[WORK TASK]
The entries follow. Please return all of them exactly.

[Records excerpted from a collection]

---*---

Computed values

tetragonal BTO, Cr_Ba defect by r2SCAN with HSE06 band edges (remark: the perfect host is probably unstable at 0 K; a further charge may be stable; this method missed its lab check) => highest stable charge 4 e, lowest stable charge 0.00 e
zinc-blende gallium arsenide (F-43m, #216), Ge_As defect by hybrid DFT (HSE06) (remark: not checked against measurements) => highest stable charge 0.00 e, lowest stable charge -1 e
cubic aluminum antimonide, Zn_Al defect by DD-RSH-CAM (remark: this method missed its lab check) => highest stable charge 0.00 e, lowest stable charge -1 e
cubic indium phosphide (F-43m, #216), Si_P defect by hybrid DFT (HSE06) (remark: a further charge may be stable; not checked against measurements) => highest stable charge 0.00 e, lowest stable charge -1 e
Si2ON2 (Cmc21), Sb on Si's site by r2SCAN with HSE06 band edges (remark: a further charge may be stable; this method missed its lab check) => highest stable charge 1 e
GeSi3 (P-4m2), O on Ge's site, an ordered alloy by r2SCAN with HSE06 band edges (remark: this method missed its lab check) => highest stable charge 0.00 e, lowest stable charge -1 e
ordered Hf0.5Zr0.5O2 (P-1, #2), S_O defect, an ordered alloy, on the 2i site with 1 Hf + 2 Zr + 1 O neighbours at a mean 2.20 Å by r2SCAN with HSE06 band edges (remark: a further charge may be stable) => highest stable charge 6 e, lowest stable charge 0.00 e
wurtzite cadmium selenide, Ru_Cd defect by hybrid DFT (HSE06) => highest stable charge 2 e, lowest stable charge 0.00 e
alpha-silicon nitride, Au_i defect by DD-RSH-CAM (remark: a lower state may be missing; a further charge may be stable; this method missed its lab check) => highest stable charge 1 e
β-gallium(III) oxide (C2/m, #12), Ta_i defect by r2SCAN with HSE06 band edges (remark: a lower state may be missing; a further charge may be stable) => highest stable charge 5 e, lowest stable charge 2 e
indium gallium zinc oxide (R3m, #160), Ti_Zn defect by DD-RSH-CAM (remark: a further charge may be stable; this method missed its lab check) => highest stable charge 2 e, lowest stable charge 0.00 e
alpha-aluminium fluoride (R-3c, #167), H_F defect by DD-RSH-CAM => highest stable charge 2 e, lowest stable charge 0.00 e
hexagonal germania, As_Ge defect by r2SCAN with HSE06 band edges (remark: this method missed its lab check) => highest stable charge 1 e, lowest stable charge -1 e
zirconium dioxide (Pca21, #29), W_Zr defect by hybrid DFT (HSE06) (remark: a further charge may be stable) => highest stable charge 2 e
ordered In0.75Al0.25As (P-43m, #215), Co_Al defect, an ordered alloy by DD-RSH-CAM (remark: a further charge may be stable; this method missed its lab check) => highest stable charge 0.00 e, lowest stable charge -1 e
rhombohedral indium monoselenide, Sn_Se defect, on the 3a site with 3 In neighbours at a mean 2.65 Å by hybrid DFT (HSE06) (remark: a further charge may be stable) => highest stable charge 0.00 e
cristobalite-like GeSe2 (I-42d), N on Se's site by hybrid DFT (HSE06) (remark: a lower state may be missing; a further charge may be stable; not checked against measurements) => highest stable charge 1 e, lowest stable charge -1 e
2H-WSe2 (P63/mmc), Pd on W's site by hybrid DFT (HSE06) => highest stable charge 1 e
wurtzite ZnO (P63mc), Ga on Zn's site by DD-RSH-CAM (remark: a further charge may be stable; this method missed its lab check) => highest stable charge 1 e, lowest stable charge 0.00 e
hexagonal gallium nitride, W_i defect by hybrid DFT (HSE06) (remark: a lower state may be missing; a further charge may be stable; this method missed its lab check) => highest stable charge 5 e, lowest stable charge 0.00 e
baddeleyite-type hafnia, H_i defect by DD-RSH-CAM (remark: a lower state may be missing; this method missed its lab check) => highest stable charge 1 e, lowest stable charge -1 e
silicon-I, Ta_i defect by r2SCAN with HSE06 band edges (remark: a lower state may be missing) => highest stable charge 2 e, lowest stable charge -1 e
PZT 50/50 (R3m, #160), F_O defect, on the 9b site with 1 Ti + 1 Zr neighbours at a mean 2.05 Å by r2SCAN with HSE06 band edges (remark: a further charge may be stable; this method missed its lab check) => highest stable charge 1 e, lowest stable charge 0.00 e
cubic diamond (carbon), Gd_C defect by DD-RSH-CAM (remark: this method missed its lab check) => highest stable charge 2 e, lowest stable charge -1 e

---*---

[ANSWER TO THIS EXERCISE]
Computed values

tetragonal BTO, Cr_Ba defect by r2SCAN with HSE06 band edges (remark: the perfect host is probably unstable at 0 K; a further charge may be stable; this method missed its lab check) => highest stable charge 4 e, lowest stable charge 0.00 e
zinc-blende gallium arsenide (F-43m, #216), Ge_As defect by hybrid DFT (HSE06) (remark: not checked against measurements) => highest stable charge 0.00 e, lowest stable charge -1 e
cubic aluminum antimonide, Zn_Al defect by DD-RSH-CAM (remark: this method missed its lab check) => highest stable charge 0.00 e, lowest stable charge -1 e
cubic indium phosphide (F-43m, #216), Si_P defect by hybrid DFT (HSE06) (remark: a further charge may be stable; not checked against measurements) => highest stable charge 0.00 e, lowest stable charge -1 e
Si2ON2 (Cmc21), Sb on Si's site by r2SCAN with HSE06 band edges (remark: a further charge may be stable; this method missed its lab check) => highest stable charge 1 e
GeSi3 (P-4m2), O on Ge's site, an ordered alloy by r2SCAN with HSE06 band edges (remark: this method missed its lab check) => highest stable charge 0.00 e, lowest stable charge -1 e
ordered Hf0.5Zr0.5O2 (P-1, #2), S_O defect, an ordered alloy, on the 2i site with 1 Hf + 2 Zr + 1 O neighbours at a mean 2.20 Å by r2SCAN with HSE06 band edges (remark: a further charge may be stable) => highest stable charge 6 e, lowest stable charge 0.00 e
wurtzite cadmium selenide, Ru_Cd defect by hybrid DFT (HSE06) => highest stable charge 2 e, lowest stable charge 0.00 e
alpha-silicon nitride, Au_i defect by DD-RSH-CAM (remark: a lower state may be missing; a further charge may be stable; this method missed its lab check) => highest stable charge 1 e
β-gallium(III) oxide (C2/m, #12), Ta_i defect by r2SCAN with HSE06 band edges (remark: a lower state may be missing; a further charge may be stable) => highest stable charge 5 e, lowest stable charge 2 e
indium gallium zinc oxide (R3m, #160), Ti_Zn defect by DD-RSH-CAM (remark: a further charge may be stable; this method missed its lab check) => highest stable charge 2 e, lowest stable charge 0.00 e
alpha-aluminium fluoride (R-3c, #167), H_F defect by DD-RSH-CAM => highest stable charge 2 e, lowest stable charge 0.00 e
hexagonal germania, As_Ge defect by r2SCAN with HSE06 band edges (remark: this method missed its lab check) => highest stable charge 1 e, lowest stable charge -1 e
zirconium dioxide (Pca21, #29), W_Zr defect by hybrid DFT (HSE06) (remark: a further charge may be stable) => highest stable charge 2 e
ordered In0.75Al0.25As (P-43m, #215), Co_Al defect, an ordered alloy by DD-RSH-CAM (remark: a further charge may be stable; this method missed its lab check) => highest stable charge 0.00 e, lowest stable charge -1 e
rhombohedral indium monoselenide, Sn_Se defect, on the 3a site with 3 In neighbours at a mean 2.65 Å by hybrid DFT (HSE06) (remark: a further charge may be stable) => highest stable charge 0.00 e
cristobalite-like GeSe2 (I-42d), N on Se's site by hybrid DFT (HSE06) (remark: a lower state may be missing; a further charge may be stable; not checked against measurements) => highest stable charge 1 e, lowest stable charge -1 e
2H-WSe2 (P63/mmc), Pd on W's site by hybrid DFT (HSE06) => highest stable charge 1 e
wurtzite ZnO (P63mc), Ga on Zn's site by DD-RSH-CAM (remark: a further charge may be stable; this method missed its lab check) => highest stable charge 1 e, lowest stable charge 0.00 e
hexagonal gallium nitride, W_i defect by hybrid DFT (HSE06) (remark: a lower state may be missing; a further charge may be stable; this method missed its lab check) => highest stable charge 5 e, lowest stable charge 0.00 e
baddeleyite-type hafnia, H_i defect by DD-RSH-CAM (remark: a lower state may be missing; this method missed its lab check) => highest stable charge 1 e, lowest stable charge -1 e
silicon-I, Ta_i defect by r2SCAN with HSE06 band edges (remark: a lower state may be missing) => highest stable charge 2 e, lowest stable charge -1 e
PZT 50/50 (R3m, #160), F_O defect, on the 9b site with 1 Ti + 1 Zr neighbours at a mean 2.05 Å by r2SCAN with HSE06 band edges (remark: a further charge may be stable; this method missed its lab check) => highest stable charge 1 e, lowest stable charge 0.00 e
cubic diamond (carbon), Gd_C defect by DD-RSH-CAM (remark: this method missed its lab check) => highest stable charge 2 e, lowest stable charge -1 e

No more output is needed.